_PROBLEM DETAILS_
Up to and including the line that contains "ScHfTa$_2$C$_4$ & #10", write out each line of the material from its first line, exactly.
══ DATASET RECORDS ══
Values estimated by a neural network for known or invented materials (not first-principles results):

Be3ZnHg4S8 (P-4m2) by ML-r2SCAN+rVV10 -> predicted E_g^dir (with SOC) 1.32 eV
Rb6SrBr8 (R-3) by ML-HSE -> predicted E_g^dir (with SOC) 5.28 eV
Rb3K3HgF8 (R-3m) by ML-HSE -> predicted E_g^dir (with SOC) 5.08 eV
CsCuSe₃ (C2/c) by ML-r2SCAN+rVV10 -> predicted E_g^dir (with SOC) 0.99 eV
K₆Na₂Si₇SbAs₇ (P2₁/m) by ML-HSE -> predicted E_g^dir (with SOC) 1.86 eV
Ca₃InSe₄Br (P3̄m1) by ML-HSE -> predicted E_g^dir (with SOC) 2.10 eV
KNa₂AsO₄ (I4̄2m) by ML-HSE -> predicted E_g^dir (with SOC) 5.63 eV
Cu₂MgSiSe₂S₂ (Fmm2) by ML-GW (G0W0@r2SCAN) -> predicted E_g^dir (with SOC) 2.18 eV
potassium hexafluorotantalate (R3̄) by ML-r²SCAN -> predicted E_g^dir (with SOC) 7.07 eV
TiRhZn (F4̄3m) by ML-GW (G0W0@r2SCAN) -> predicted E_g^dir (with SOC) 0.88 eV
Ba₂Bi₂O₅ (Pnma) by ML-HSE -> predicted E_g^dir (with SOC) 3.10 eV
PoSeS (C2/m) by ML-HSE -> predicted E_g^dir (with SOC) 0.76 eV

Properties predicted by machine learning (not calculations)

Calculations on a neutral V_Se center in AlKSe2 (I4/mcm) (Se-rich conditions) with ML-r²SCAN yield a ΔEf of 3.79 eV.
Calculations on an In_Cd center in CdS (F-43m) with ML-r²SCAN with HSE06 band edges (remark: further charges may be stable) yield a (1+/0) level relative to the valence band maximum of 2.08 eV.
With ML-HSE, we obtain for amorphous Si0.88Hf0.12O1.714N0.19 (remark: a learned potential made the glass) a predicted gap with tail states of 4.84 eV.
With ML-r²SCAN and HSE06, we obtain for HfK2F7 (C2/c) a clamped-ion dielectric permittivity ε(∞) of 2.30.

compound & symmetry & system & theory & remark & result \\
\hline
CaMgBe$_4$P$_4$ & #164 & (10-11) face & ML-DFT-r2SCAN & - & E$_{surf}$ 0.62 J/m^2 \\
C$_{20}$H$_{18}$Se$_2$ & #36 & - & ML-r²SCAN+rVV10 & - & hole effective mass 4.7 m₀ \\
AlAs0.375Sb0.625/Ge on GaAs(110) & - & - & ML-HSE06 + spin-orbit coupling & this method failed a lab check & band offset CBM(Ge) − CBM(AlAs$_{0.375}$Sb$_{0.625}$) 0.32 eV \\
ScHfTa$_2$C$_4$ & #10 & - & ML-DFT-r2SCAN & - & E$_f$ -0.90 eV per atom \\
TiN(001) on top of YPO$_4$(100) & - & - & ML-r²SCAN+rVV10 with HSE06 band edges & - & n-type SBH 2.50 eV \\
amorphous Si42B37H21 at 2.258 g/cm³ & - & - & ML-r²SCAN+rVV10 & a learned potential made the glass & Young's modulus E 130 GPa \\
RbCuHfSe$_2$S & #4 & neutral sulfur monovacancy, S-rich limit & ML-r²SCAN+rVV10 & - & defect formation energy 3.81 eV \\
Sc(0001) on top of Mo$_2$N(001) & - & - & ML-r²SCAN+rVV10 & this method failed a lab check & reversible work per unit area to separate the interface into two free surfaces 3.93 J/m^2 \\
Sr$_3$Ti$_2$B$_4$Pt$_2$O$_{17}$ & #216 & - & ML-DFT-r2SCAN & - & hole effective mass 5.0 m₀ \\
HfRuRhGe & #119 & - & ML-DFT-PBEsol & - & electrical resistivity at 300 K 16.8 uOhm cm \\
Fr$_{11}$La$_{13}$F$_2$Se$_3$S$_{20}$ & #1 & - & ML-DD-r²SCANH with spin-orbit coupling & - & estimated electronic band gap 2.11 eV \\
Ca$_3$Sn$_2$ & #96 & (101) face & ML-DFT-r2SCAN & - & ionization potential (IP) 3.30 eV \\
Cd$_4$Ga$_6$PoO$_{12}$ & #217 & - & ML-DFT-HSE06 & - & estimated electronic band gap 2.35 eV \\
HgMoSe2 & R3m & - & ML-DFT-r2SCAN & - & high-frequency dielectric constant ε$_∞$ (r2SCAN) 14.8 \\
RbCuZrSe2S & Cmcm & - & ML-DD-RSH-CAM with spin-orbit coupling & - & estimated electronic band gap 1.34 eV \\
LiAg$_3$Te$_2$ & #14 & lithium monovacancy, Δμ at the growth limit of lowest defect ΔH$_f$ & ML-r²SCAN+rVV10 with HSE06 band edges & further charges may be stable & defect formation enthalpy with the Fermi energy at midgap -0.16 eV \\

* orthorhombic BiSc2OF7 (Imm2, orthorhombic): ML-r2SCAN meta-GGA single-crystal elastic constant C13 51 GPa
* Dy3O2Cl5 (Pnma): ML-r2SCAN meta-GGA ZPE 39.1 meV atom⁻¹
* tetragonal V5Os4Nb (P4/mmm, tetragonal): ML-r2SCAN meta-GGA (remark: probably metallic, and in good metals electrons carry most of the heat) minimum lattice thermal conductivity 1.14 W/m·K
* BiSbAu3F18 (P-3m1): ML-r2SCAN+U+rVV10 magnetic moment per atom 0.004 μB/atom
* monoclinic RhAlP (P2_1/c, monoclinic): ML-r2SCAN meta-GGA solar energy absorption of an opaque layer 52.5 %
* orthorhombic La3In5Si9Rh3 (Imma, orthorhombic): ML-r2SCAN meta-GGA Re(ε) at 633 nm 3.7
* Fm-3m Au(111) on Fm-3m Co2FeAl(110): ML-r2SCAN+rVV10 smallest cross-interface atomic separation 2.56 Å
* triclinic C19H15N2P (P-1, triclinic): ML-r2SCAN+SOC r2SCAN gap with SOC 3.10 eV
* trigonal Ti2Cr2Ni3O13 (P-3, trigonal): ML-r2SCAN+U+rVV10 saturation magnetization 0.017 T
* TaGa4 (I4/m): ML-r2SCAN meta-GGA interband contribution to ε_2 at 5 eV 12.9
* cubic RuSb2 (Pa-3, cubic): ML-r2SCAN meta-GGA vibrational free energy F_vib at T = 200 K 5.5 meV atom⁻¹
* Pnma TlAgTe(001) on P-3m1 Ho2O2Se(0001): ML-r2SCAN+rVV10 interface dipole potential 0.28 eV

{"compound": "a-Al2O3–Y2O3–TiO2 (58 mol% Al2O3, 20.5 mol% Y2O3, 21.4 mol% TiO2)", "method": "ML-r²SCAN+rVV10", "remark": "a learned potential made the glass", "density ρ [g/cm³]": 3.8}
{"compound": "Ti4Pd4Au", "space_group": "#139", "method": "ML-r²SCAN", "intraband plasma frequency [eV]": 3.0}
{"compound": "Na4FeCuTe8P2", "space_group": "#187", "method": "ML-r²SCAN+rVV10", "remark": "without LO-TO splitting", "highest phonon wavenumber at q = 0 (without LO–TO splitting) [cm⁻¹]": 378}
{"compound": "amorphous Ti50As44Sc6 oxynitride with 14% N", "method": "an ML model of a learned potential", "density ρ [g/cm³]": 4.1}
{"compound": "SrZnGeO4", "space_group": "P21/c", "system": "(011) surface", "method": "ML-r²SCAN", "surface energy [J m⁻²]": 0.9}
{"compound": "LaAc2NpO8", "space_group": "#10", "method": "ML-r²SCAN", "hole effective mass mh* [m_e]": 2.1}
{"compound": "ZrBi on an AlGaN2(000-1) substrate", "method": "ML-r²SCAN", "interfacial energy γ [J m⁻²]": 0.5}
{"compound": "GdMg3Ga2", "space_group": "C2/m", "method": "ML-r²SCAN", "intraband plasma frequency [eV]": 3.1}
═══
_YOUR RESPONSE_
Values estimated by a neural network for known or invented materials (not first-principles results):

Be3ZnHg4S8 (P-4m2) by ML-r2SCAN+rVV10 -> predicted E_g^dir (with SOC) 1.32 eV
Rb6SrBr8 (R-3) by ML-HSE -> predicted E_g^dir (with SOC) 5.28 eV
Rb3K3HgF8 (R-3m) by ML-HSE -> predicted E_g^dir (with SOC) 5.08 eV
CsCuSe₃ (C2/c) by ML-r2SCAN+rVV10 -> predicted E_g^dir (with SOC) 0.99 eV
K₆Na₂Si₇SbAs₇ (P2₁/m) by ML-HSE -> predicted E_g^dir (with SOC) 1.86 eV
Ca₃InSe₄Br (P3̄m1) by ML-HSE -> predicted E_g^dir (with SOC) 2.10 eV
KNa₂AsO₄ (I4̄2m) by ML-HSE -> predicted E_g^dir (with SOC) 5.63 eV
Cu₂MgSiSe₂S₂ (Fmm2) by ML-GW (G0W0@r2SCAN) -> predicted E_g^dir (with SOC) 2.18 eV
potassium hexafluorotantalate (R3̄) by ML-r²SCAN -> predicted E_g^dir (with SOC) 7.07 eV
TiRhZn (F4̄3m) by ML-GW (G0W0@r2SCAN) -> predicted E_g^dir (with SOC) 0.88 eV
Ba₂Bi₂O₅ (Pnma) by ML-HSE -> predicted E_g^dir (with SOC) 3.10 eV
PoSeS (C2/m) by ML-HSE -> predicted E_g^dir (with SOC) 0.76 eV

Properties predicted by machine learning (not calculations)

Calculations on a neutral V_Se center in AlKSe2 (I4/mcm) (Se-rich conditions) with ML-r²SCAN yield a ΔEf of 3.79 eV.
Calculations on an In_Cd center in CdS (F-43m) with ML-r²SCAN with HSE06 band edges (remark: further charges may be stable) yield a (1+/0) level relative to the valence band maximum of 2.08 eV.
With ML-HSE, we obtain for amorphous Si0.88Hf0.12O1.714N0.19 (remark: a learned potential made the glass) a predicted gap with tail states of 4.84 eV.
With ML-r²SCAN and HSE06, we obtain for HfK2F7 (C2/c) a clamped-ion dielectric permittivity ε(∞) of 2.30.

compound & symmetry & system & theory & remark & result \\
\hline
CaMgBe$_4$P$_4$ & #164 & (10-11) face & ML-DFT-r2SCAN & - & E$_{surf}$ 0.62 J/m^2 \\
C$_{20}$H$_{18}$Se$_2$ & #36 & - & ML-r²SCAN+rVV10 & - & hole effective mass 4.7 m₀ \\
AlAs0.375Sb0.625/Ge on GaAs(110) & - & - & ML-HSE06 + spin-orbit coupling & this method failed a lab check & band offset CBM(Ge) − CBM(AlAs$_{0.375}$Sb$_{0.625}$) 0.32 eV \\
ScHfTa$_2$C$_4$ & #10 & - & ML-DFT-r2SCAN & - & E$_f$ -0.90 eV per atom \\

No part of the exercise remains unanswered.